● **Action item**
Extract the complete listing and repeat it word for word.

_____

DFT results

Compound & Symmetry & Case & Functional & Remark & Calculated ε(lowest unoccupied) − ε(highest occupied) [eV] & net magnetic moment of the simulation cell (spin only) [μ_B] & Maximum site-projected spin moment [μ_B] \\
\hline
In5Ga2As7 & R3m & Ge on the Ga site (site 1 of 2), 25% Ge doping & HSE & doubtful: the moment doesn't fit the electron count, so bands are partly filled on this k-mesh & 0.000 & 0.703 & 0.166 \\
2H delafossite copper aluminum dioxide & - & Fe on the Al site, 1 out of 8 & DD-RSH-CAM & - & 4.240 & 4.998 & 4.402 \\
DFT results

Hf5SiBi3 [P63/mcm] was studied in r²SCAN+rVV10, where its net magnetic moment μ equals 0.0 Bohr magnetons per atom. BaGa2Te4 [Cccm] was studied in r2SCAN meta-GGA, where its Debye sound velocity equals 1.80 km s⁻¹, its maximum speed of sound in any direction equals 3.35 km s⁻¹, its min. single-crystal sound speed (all directions) equals 1.40 km s⁻¹, its longitudinal acoustic impedance of the polycrystalline aggregate equals 14.6 MRayl and its amorphous limit of the lattice thermal conductivity at room temperature from the Cahill model equals 0.30 W/mK. SrIn$_2$Cl$_4$ [No. 122] was studied in r2SCAN meta-GGA, where its high-frequency dielectric constant equals 4.36. Within r²SCAN+rVV10, β-lead(II) oxide is found to have a net magnetic moment μ of 0.0 Bohr magnetons per atom. HfTiH$_3$ [No. 67] (element: H) was studied in PET-OMat, harmonic (on a structure that the potential relaxed and DFT didn't), where its frequency of the softest zone-centre optic mode with a machine-learning interatomic potential (negative when imaginary) equals 106 cm^-1, its MLIP highest zone-center phonon frequency without the non-analytical correction equals 1406 cm^-1, its minimum phonon frequency over cell-doubling q-points with a machine-learned interatomic potential (negative values denote imaginary frequencies) equals 69 cm^-1, its MLIP minimum phonon frequency ω$_{min}$ (negative if imaginary, otherwise 0) equals 0 cm^-1, its MLIP maximum phonon frequency equals 1406 cm^-1 and its ⟨ω$_{ph}$⟩ (ML potential) equals 804 cm^-1. GeSbTe$_3$ [No. 148] was studied in r²SCAN+D4, where its net magnetic moment μ equals 0.0 Bohr magnetons per atom. Within r²SCAN+rVV10, sodium tin bromide [No. 9] is found to have a ρ of 3.90 g/cc and a cohesion energy of 3.00 eV atom⁻¹. K$_3$NaV$_2$O$_7$ [No. 12] was studied in r²SCAN+rVV10, where its lowest optical phonon frequency ω$_{opt}$(Γ) equals -64 cm^-1 and its highest phonon frequency at Γ with the non-analytical term correction equals 965 cm^-1. Within r2SCAN meta-GGA, ThO2 [Pnma] is found to have a ρ of 10.64 g/cc, an energy relative to competing phases of 134 meV atom⁻¹ and a cohesion energy of 7.93 eV atom⁻¹. Measurements on ThO2 (cubic, Fm-3m) find a cohesive energy of 7.95 eV per atom (atomization enthalpy at 298 K, thermochemical cycle). Measurements on ThO2 (fluorite, Fm-3m) find a density of 10 g/cm³ (theoretical density). Within HSE06 hybrid DFT, SnGe2O6 [P312] is found to have a formation enthalpy of -1.5 eV atom⁻¹. Li$_2$Ge$_3$ON$_4$ [No. 4] was studied in r²SCAN+rVV10, where its ρ equals 4.65 g/cc, its energy relative to competing phases equals 8 meV atom⁻¹ and its cohesion energy equals 4.59 eV atom⁻¹. ZrSnS$_4$ [No. 164] (gap: HSE06, wavelength: 589, thickness: 500) was studied in r²SCAN+rVV10 with independent particles and HSE06's gap, at 589 nm, where its refractive index at 589 nm (for photon energies below the direct gap) equals 3.11 and its birefringence Δn at 589 nm for a photon energy below the direct gap equals 0.354. Na$_2$AuSb [No. 63] was studied in r²SCAN with spin-orbit coupling, where its E$_{inv}$ (r2SCAN, negative for inverted bands) equals 0.47 eV. Tl$_2$Sn$_2$S$_3$ [No. 15] was studied in r²SCAN+rVV10, where its m$_e$* equals 0.32 m₀. Within r2SCAN meta-GGA, B1 barium telluride is found to have a m$_e$* of 0.39 m₀. RbLiMo$_3$O$_{10}$ [No. 51] was studied in r2SCAN meta-GGA, where its formation enthalpy equals -2.2 eV atom⁻¹.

_____

● **Expected answer**
DFT results

Compound & Symmetry & Case & Functional & Remark & Calculated ε(lowest unoccupied) − ε(highest occupied) [eV] & net magnetic moment of the simulation cell (spin only) [μ_B] & Maximum site-projected spin moment [μ_B] \\
\hline
In5Ga2As7 & R3m & Ge on the Ga site (site 1 of 2), 25% Ge doping & HSE & doubtful: the moment doesn't fit the electron count, so bands are partly filled on this k-mesh & 0.000 & 0.703 & 0.166 \\
2H delafossite copper aluminum dioxide & - & Fe on the Al site, 1 out of 8 & DD-RSH-CAM & - & 4.240 & 4.998 & 4.402 \\
DFT results

Hf5SiBi3 [P63/mcm] was studied in r²SCAN+rVV10, where its net magnetic moment μ equals 0.0 Bohr magnetons per atom. BaGa2Te4 [Cccm] was studied in r2SCAN meta-GGA, where its Debye sound velocity equals 1.80 km s⁻¹, its maximum speed of sound in any direction equals 3.35 km s⁻¹, its min. single-crystal sound speed (all directions) equals 1.40 km s⁻¹, its longitudinal acoustic impedance of the polycrystalline aggregate equals 14.6 MRayl and its amorphous limit of the lattice thermal conductivity at room temperature from the Cahill model equals 0.30 W/mK. SrIn$_2$Cl$_4$ [No. 122] was studied in r2SCAN meta-GGA, where its high-frequency dielectric constant equals 4.36. Within r²SCAN+rVV10, β-lead(II) oxide is found to have a net magnetic moment μ of 0.0 Bohr magnetons per atom. HfTiH$_3$ [No. 67] (element: H) was studied in PET-OMat, harmonic (on a structure that the potential relaxed and DFT didn't), where its frequency of the softest zone-centre optic mode with a machine-learning interatomic potential (negative when imaginary) equals 106 cm^-1, its MLIP highest zone-center phonon frequency without the non-analytical correction equals 1406 cm^-1, its minimum phonon frequency over cell-doubling q-points with a machine-learned interatomic potential (negative values denote imaginary frequencies) equals 69 cm^-1, its MLIP minimum phonon frequency ω$_{min}$ (negative if imaginary, otherwise 0) equals 0 cm^-1, its MLIP maximum phonon frequency equals 1406 cm^-1 and its ⟨ω$_{ph}$⟩ (ML potential) equals 804 cm^-1. GeSbTe$_3$ [No. 148] was studied in r²SCAN+D4, where its net magnetic moment μ equals 0.0 Bohr magnetons per atom. Within r²SCAN+rVV10, sodium tin bromide [No. 9] is found to have a ρ of 3.90 g/cc and a cohesion energy of 3.00 eV atom⁻¹. K$_3$NaV$_2$O$_7$ [No. 12] was studied in r²SCAN+rVV10, where its lowest optical phonon frequency ω$_{opt}$(Γ) equals -64 cm^-1 and its highest phonon frequency at Γ with the non-analytical term correction equals 965 cm^-1. Within r2SCAN meta-GGA, ThO2 [Pnma] is found to have a ρ of 10.64 g/cc, an energy relative to competing phases of 134 meV atom⁻¹ and a cohesion energy of 7.93 eV atom⁻¹. Measurements on ThO2 (cubic, Fm-3m) find a cohesive energy of 7.95 eV per atom (atomization enthalpy at 298 K, thermochemical cycle). Measurements on ThO2 (fluorite, Fm-3m) find a density of 10 g/cm³ (theoretical density). Within HSE06 hybrid DFT, SnGe2O6 [P312] is found to have a formation enthalpy of -1.5 eV atom⁻¹. Li$_2$Ge$_3$ON$_4$ [No. 4] was studied in r²SCAN+rVV10, where its ρ equals 4.65 g/cc, its energy relative to competing phases equals 8 meV atom⁻¹ and its cohesion energy equals 4.59 eV atom⁻¹. ZrSnS$_4$ [No. 164] (gap: HSE06, wavelength: 589, thickness: 500) was studied in r²SCAN+rVV10 with independent particles and HSE06's gap, at 589 nm, where its refractive index at 589 nm (for photon energies below the direct gap) equals 3.11 and its birefringence Δn at 589 nm for a photon energy below the direct gap equals 0.354. Na$_2$AuSb [No. 63] was studied in r²SCAN with spin-orbit coupling, where its E$_{inv}$ (r2SCAN, negative for inverted bands) equals 0.47 eV. Tl$_2$Sn$_2$S$_3$ [No. 15] was studied in r²SCAN+rVV10, where its m$_e$* equals 0.32 m₀. Within r2SCAN meta-GGA, B1 barium telluride is found to have a m$_e$* of 0.39 m₀. RbLiMo$_3$O$_{10}$ [No. 51] was studied in r2SCAN meta-GGA, where its formation enthalpy equals -2.2 eV atom⁻¹.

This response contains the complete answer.